_WHAT IS EXPECTED:_
Reproduce only the lines of the material below that start at the line containing "With HSE, we obtain for a" and stop at the line containing "With MS-B86bl, we". Keep both end lines.

_RECORDED DATA:_
_ _ _

Simulation summary

With r²SCAN, we obtain for a neutral Zn vacancy in CaZn4Al2 (space group I4/mmm, tetragonal) (28-atom simulation cell) an average nearest-neighbor outward relaxation at the defect site of -0.044 Å and a largest displacement magnitude among host-lattice atoms of 0.275 Å.
With LDA, we obtain for Ag substituting for Cu (next to 8 Cu and 4 Rh) in RhNiCu6 (space group P4/mmm, tetragonal) (1 in every 24 substituted) (remark: doubtful: it includes the strain energy of another functional's geometry) a substitution energy of 0.7 eV.
Calculations on ordered Ta0.25Nb0.75O2 (space group Immm, orthorhombic) with GGA-PBEsol (remark: without LO-TO splitting) yield a highest Γ-point phonon frequency of 685 cm-1.
With r²SCAN, we obtain for a neutral C vacancy (next to 3 Cr and 3 Ti) in Ti2V2CrC5 (space group R3m, rhombohedral) (40-atom simulation cell) a DOS near EF (about ±0.4 eV) of 0.442 states/eV per atom, a near-EF spin polarization of 16.34 %, a total magnetic moment per cell of 7.574 Bohr magnetons and a maximum spin magnetic moment on a single atom of 1.886 Bohr magnetons.
With AM05, we obtain for a neutral Cu vacancy (site 2 of 3) in AuCu6Sn5 (space group P-6m2, hexagonal) (36-atom simulation cell) a DOS near EF (about ±0.4 eV) of 0.371 states/eV per atom.
With HSE, we obtain for a neutral Mo vacancy in TaMo2CN2 (space group P-6m2, hexagonal) (relative to the pure elements, supercell of 24 atoms) (remark: doubtful: it includes the strain energy of another functional's geometry) a formation energy E_f of 3.8 eV.
With GGA-PBEsol, we obtain for Br substituting for C (5-fold site) in rhombohedral Al4C3 (1 in every 27 substituted) a substitution energy of 4.7 eV.
With r²SCAN, we obtain for a (100)-oriented ordered GaAs0.8Sb0.2 surface (space group I-4, tetragonal) (4.5 Å thick film) a calculated bandgap energy of 0.0 eV.
Calculations on Ga2Si2O7 (space group P21/c, monoclinic) with BEEF-vdW (remark: doubtful: it includes the strain energy of another functional's geometry) yield a heat of formation of -2.4 eV/atom.
With GGA-PBEsol, we obtain for Al5GaNP3As2 (space group Pm, monoclinic) (remark: doubtful: the gap is so narrow that the bands may be crossed or inverted) a calculated bandgap energy of 0.1 eV.
With HSE, we obtain for Ti substituting for Sc in Sc2SbBi (space group P63/mmc) (1 in 16) (remark: doubtful: a missing or small moment may come from starting with too little spin, or none) a DOS near EF (about ±0.4 eV) of 0.251 states/eV per atom.
Calculations on a neutral Ni vacancy in HfNiP (space group Pnma) (24-atom cell) with GGA-PBEsol yield a DOS near EF (about ±0.4 eV) of 0.472 states/eV per atom.
With HISS, we obtain for a (10-11)-oriented quartz-type GeO2 surface (10.3 Å thick film) (remark: doubtful: it includes the strain energy of another functional's geometry) a surface energy σ of 1.6 J/m^2.
With MS-B86bl, we obtain for Pb substituting for Sb in PdSbF6 (space group Fm-3m, cubic) (1 in every 4 substituted) a DOS near EF (about ±0.4 eV) of 0.259 states/eV per atom.
Calculations on Th4N2Bi2SO (space group C222) with HSE yield a calculated bandgap energy of 0.6 eV.
Calculations on a (010)-oriented K2PdF3Br surface (space group Amm2, orthorhombic) (9.9 Å thick film) with GAM (remark: doubtful: it includes the strain energy of another functional's geometry) yield a surface energy σ of 0.3 J/m^2.
With GGA-PBEsol, we obtain for Ca2SiTe3Se (space group Amm2) a mean atomic volume of 31 Å^3/atom.
With GGA-PBEsol, we obtain for a (001)-oriented V4Pd5 surface (space group I4/mmm, tetragonal) (7.4 Å thick film) a surface energy σ of 2.2 J/m^2.
With r²SCAN, we obtain for Nb2Cr6Sn (space group Immm, orthorhombic) an avg. distance from Cr to its 14 NNs of 2.781 Å.
With GGA-PBEsol, we obtain for AgZnAsO4 (space group I-4) a C33 of 42.07 GPa, a C44 of 20.68 GPa, a ν_VRH of 0.351, a polycrystalline longitudinal sound velocity of 3.667 km s⁻¹, a polycrystalline shear wave velocity of 1.757 km s⁻¹ and a Debye temperature ΘD from the average sound velocity of 241.2 K.
Calculations on Bi substituting for Mo (3-fold site) in HfMoCN (space group P31m, trigonal) (1 in every 9 substituted) with PET-OMAD-S (machine-learned potential) yield a substitution energy of 3.0 eV.
With HSE, we obtain for the (10-11) surface of Y4Pd2Ag (space group R-3m) (4.2 Å film) (remark: doubtful: it includes the strain energy of another functional's geometry) a surface energy σ of 1.0 J/m^2.
With r²SCAN, we obtain for the (110) surface of Pd2AgSb (space group Fm-3m) (9.1 Å film) a mean distance to the closest neighbouring atom of 2.736 Å, a separation of the film's two opposite outermost atomic planes of 7.240 Å and a minimum interatomic distance of 2.696 Å.
Calculations on a (10-10)-oriented Rh2Pd7 surface (space group P-31m, trigonal) (4.1 Å thick film) with r²SCAN yield a mean distance to the closest neighbouring atom of 2.603 Å, a separation of the film's two opposite outermost atomic planes of 2.663 Å and a minimum interatomic distance of 2.379 Å.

_ _ _

_RESPONSE TO THE TASK:_
With HSE, we obtain for a neutral Mo vacancy in TaMo2CN2 (space group P-6m2, hexagonal) (relative to the pure elements, supercell of 24 atoms) (remark: doubtful: it includes the strain energy of another functional's geometry) a formation energy E_f of 3.8 eV.
With GGA-PBEsol, we obtain for Br substituting for C (5-fold site) in rhombohedral Al4C3 (1 in every 27 substituted) a substitution energy of 4.7 eV.
With r²SCAN, we obtain for a (100)-oriented ordered GaAs0.8Sb0.2 surface (space group I-4, tetragonal) (4.5 Å thick film) a calculated bandgap energy of 0.0 eV.
Calculations on Ga2Si2O7 (space group P21/c, monoclinic) with BEEF-vdW (remark: doubtful: it includes the strain energy of another functional's geometry) yield a heat of formation of -2.4 eV/atom.
With GGA-PBEsol, we obtain for Al5GaNP3As2 (space group Pm, monoclinic) (remark: doubtful: the gap is so narrow that the bands may be crossed or inverted) a calculated bandgap energy of 0.1 eV.
With HSE, we obtain for Ti substituting for Sc in Sc2SbBi (space group P63/mmc) (1 in 16) (remark: doubtful: a missing or small moment may come from starting with too little spin, or none) a DOS near EF (about ±0.4 eV) of 0.251 states/eV per atom.
Calculations on a neutral Ni vacancy in HfNiP (space group Pnma) (24-atom cell) with GGA-PBEsol yield a DOS near EF (about ±0.4 eV) of 0.472 states/eV per atom.
With HISS, we obtain for a (10-11)-oriented quartz-type GeO2 surface (10.3 Å thick film) (remark: doubtful: it includes the strain energy of another functional's geometry) a surface energy σ of 1.6 J/m^2.
With MS-B86bl, we obtain for Pb substituting for Sb in PdSbF6 (space group Fm-3m, cubic) (1 in every 4 substituted) a DOS near EF (about ±0.4 eV) of 0.259 states/eV per atom.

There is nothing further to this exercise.